Task description: Reproduce the entries shown below only from the line with "center -0.79 Å |" down to the line with "energy 4.71 eV |", keeping both end lines and copying each one exactly.

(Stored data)
____________
Calculated properties

| Compound | Symmetry | Case | Functional | Remark | Result |
|---|---|---|---|---|---|
| Ruddlesden–Popper Sn2Ba3O7 | - | v(Sn) | r2SCAN with HSE06 band edges | - | (4+/3+) level relative to the valence band maximum 0.23 eV; (4+/3+) level's depth below the conduction band minimum 3.31 eV; (3+/2+) level relative to the valence band maximum 0.86 eV; (3+/2+) level's depth below the conduction band minimum 2.68 eV; (2+/1+) level relative to the valence band maximum 0.96 eV; (2+/1+) level's depth below the conduction band minimum 2.58 eV |
| c-indium(III) oxide | - | Be(In) | HSE06 hybrid DFT | - | (0/1−) level relative to the valence band maximum 1.14 eV; (0/1−) level's depth below the conduction band minimum 1.46 eV |
| lutetium tantalate | I41/a | Ta(Lu) | r2SCAN with HSE06 band edges | further charges may be stable | (2+/1+) level relative to the valence band maximum 4.43 eV; (2+/1+) level's depth below the conduction band minimum 1.58 eV; (1+/0) level relative to the valence band maximum 5.05 eV; (1+/0) level's depth below the conduction band minimum 0.96 eV |
| ThCr2Si2-type Ni2BaAs2(103) slab | - | terminated by Ni over As | r2SCAN meta-GGA | - | average surface stress (f_xx + f_yy)/2 (positive in tension) 0.1 N/m |
| FeGaO3 | R-3c | random substitutional alloy | r2SCAN+U | - | mixing energy per atom (ΔE_mix) 18.9 meV atom⁻¹; symmetric Margules parameter W 0.189 eV per shared site; net spin moment m_s 0.00 Bohr magnetons per atom; density 5.81 g cm⁻³; departure of the cell volume from Vegard's law (positive if larger) 0.4 % |
| CdHgS2 | Pmn21 | Hg(Cd), optimal growth conditions for forming the defect | r2SCAN+rVV10 with HSE06 band edges | - | formation energy at the VBM for charge state +2 0.23 eV; formation energy at the VBM for charge state 0 0.10 eV |
| monoclinic hafnia | - | Sc(Hf)–Ba(Hf) pair | PBE0 | - | E_bind (> 0 is attractive) for Ba(Hf) (q = -2) + Sc(Hf) (q = -1) -> (Ba(Hf)–Sc(Hf)) (q = -3) -0.21 eV |
| SnGeTe2 | R3m | As on Ge's site, in the growth that favours it most | r2SCAN+rVV10 with HSE06 band edges | further charges may be stable | formation energy at the VBM for charge state +1 0.61 eV; formation energy at the VBM for charge state 0 0.83 eV; formation energy at the VBM for charge state -1 0.86 eV |
| PaOIBr | R3m | - | r2SCAN+rVV10 | - | geometric thickness of one layer (without vdW radii) 4.53 Å; lattice strain on going from bulk to free-standing monolayer 0.0 %; center-to-center distance between adjacent layers in the bulk 7.84 Å; minimum interlayer atom–atom distance 4.00 Å |
| LaBaSi2(021) slab | Cmcm | terminated by La over Si | r2SCAN meta-GGA | - | E_vac − E_F 2.09 eV |
| ZnMgTeSe(11-20) slab | R3m | terminated by ZnMgTeSe over ZnMgTeSe | r2SCAN+rVV10 | - | E_surf 0.52 J m⁻² |
| A-type lanthana | - | Sr(La)–N(O) pair | HSE06 hybrid DFT | the host may rearrange around N_O–Sr_La(+4); N_O–Sr_La(+4) may not be converged | metastable (5+/4+) level relative to the valence band maximum 0.29 eV; metastable (5+/4+) level's depth below the conduction band minimum 5.02 eV |
| Ir2La3(11-26) slab | R-3 | terminated by La3Ir over La3Ir4 | r2SCAN meta-GGA | - | outward relaxation of surface Ir atoms relative to the slab center -0.79 Å |
| alpha-MnSe | Fm-3m | (210) surface, ending in MnSe over MnSe, from the bulk band edges | r2SCAN meta-GGA | - | ionisation energy 4.71 eV |
| yttrium gallium garnet | Ia-3d | Zr(Y) | r2SCAN with HSE06 band edges | further charges may be stable | ZPL position for hole capture by a center of charge 0 4.49 eV; lattice reorganization energy λ (h⁺ capture, initial q = 0) 0.82 eV; mean energy of the phonons coupled to hole capture by a centre of charge 0 68 meV; lower-bound Huang-Rhys factor for capture of a hole by the defect with charge 0 12.1; classical barrier for nonradiative hole capture in charge state 0 4.11 eV; PL band maximum ħω_max for radiative capture of a VBM hole in charge state 0 3.67 eV |
| beta-gallium(III) oxide | - | S(O)–S(O) pair | HSE06 hybrid DFT | S_O–S_O(+4) may not be converged; the host may rearrange around S_O–S_O(+4) | (4+/2+) level relative to the valence band maximum 0.70 eV; (4+/2+) level's depth below the conduction band minimum 3.49 eV |
| Ga3Ir(100) slab | P42/mnm | terminated by 2 Ga over 2 Ga and Ir | r2SCAN meta-GGA | - | E_vac − E_F 4.44 eV |
| InScO3 | R-3 | small hole polaron | r2SCAN meta-GGA | - | self-trapping energy E_ST 0.43 eV; level position above the VBM 1.32 eV; distortion energy E_dist 0.89 eV; activation energy for hopping 0.14 eV |
| chalcopyrite BeGeP2 | - | Co(Ge) | r2SCAN with HSE06 band edges | - | ZPL (e⁻ capture at q = 0) 0.96 eV; lattice relaxation energy for electron capture by the 0 charge state 0.22 eV; average phonon energy ⟨ħω⟩ for electron trapping at a defect of charge 0 39 meV; lower bound on the electron–phonon coupling strength (Huang–Rhys S) for electron capture at defect charge 0 5.7; classical electron capture barrier ΔE_b (initial charge 0) 0.62 eV; luminescence peak if a centre of charge 0 captures an electron radiatively 0.74 eV |
| CaBiRu2O7 | Fd-3m | random substitutional alloy | r2SCAN meta-GGA | - | mean nearest-neighbor Ca–O bond distance 2.21 Å; mean nearest-neighbor Bi–O bond distance 2.24 Å |
| beta-Si3N4 | P63/m | C on Si's site | r2SCAN meta-GGA | C_Si(-4) can rearrange into a lower defect; some electrons of C_Si(-4) may be the host's own; C_Si(-4) may not be converged | metastable (3−/4−) level relative to the valence band maximum 4.77 eV |
| Ga4Ti5(0001) slab | P63/mcm | terminated by 2 Ti (out of Ti2Ga) over Ti3Ga3 | r2SCAN meta-GGA | - | E_vac − E_F 3.30 eV |
| Zn5PtZr(100) slab | P4/mmm | terminated by ZrPtZn2 over 3 Zn | r2SCAN meta-GGA | - | E_vac − E_F 4.44 eV |
| LaCu0.5Pt0.5Ge2 | Cmcm | random substitutional alloy | r2SCAN meta-GGA | - | mean nearest-neighbor Cu–Ge bond distance 2.47 Å; mean nearest-neighbor Pt–Ge bond distance 2.51 Å |
| Be2PN3 | Cmc21 | Mn(Be) | r2SCAN with HSE06 band edges | - | luminescence band width at 300 K for capture of an electron by the defect with charge +1 0.67 eV |
| KHTeOF4 | P21 | (10-1) surface, ending in half a plane of F over half a plane of F and Te, from the bulk band edges | r2SCAN meta-GGA | - | ionisation energy 7.79 eV |
| copper gallium oxide(010) slab | Pna21 | terminated by O over CuGa | r2SCAN meta-GGA | - | calculated surface bandgap E_g 0.19 eV |
| ScGa7N8 | Cm | Ga on N's site, site 2a at 0.69 0 0.0, in the growth that favours it most | r2SCAN with HSE06 band edges | further charges may be stable | midgap formation energy 4.61 eV |
| C15b Laves phase Ni4MgCa(111) slab | - | terminated by half a layer of Ni over Mg | r2SCAN meta-GGA | - | E_vac − E_F 3.46 eV |
| Zn2Si2AsP3 | C2 | v(Si) | r2SCAN with HSE06 band edges | further charges may be stable | (2+/1+) level relative to the valence band maximum 0.33 eV; (2+/1+) level's depth below the conduction band minimum 1.57 eV; (1+/0) level relative to the valence band maximum 0.65 eV; (1+/0) level's depth below the conduction band minimum 1.25 eV; (0/3−) level relative to the valence band maximum 1.61 eV; (0/3−) level's depth below the conduction band minimum 0.28 eV |
| Cu2SiTe3 | Cc | H(i) | r2SCAN+rVV10 with HSE06 band edges | - | (0/1−) level relative to the valence band maximum 0.03 eV; (0/1−) level's depth below the conduction band minimum 0.84 eV |
| ZnAg4Sc5(001) slab | P4/mmm | terminated by Ag over Sc, Ag, Sc, Ag, Sc and Ag | r2SCAN meta-GGA | - | E_vac − E_F 4.09 eV |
____________
Worked solution:
| Ir2La3(11-26) slab | R-3 | terminated by La3Ir over La3Ir4 | r2SCAN meta-GGA | - | outward relaxation of surface Ir atoms relative to the slab center -0.79 Å |
| alpha-MnSe | Fm-3m | (210) surface, ending in MnSe over MnSe, from the bulk band edges | r2SCAN meta-GGA | - | ionisation energy 4.71 eV |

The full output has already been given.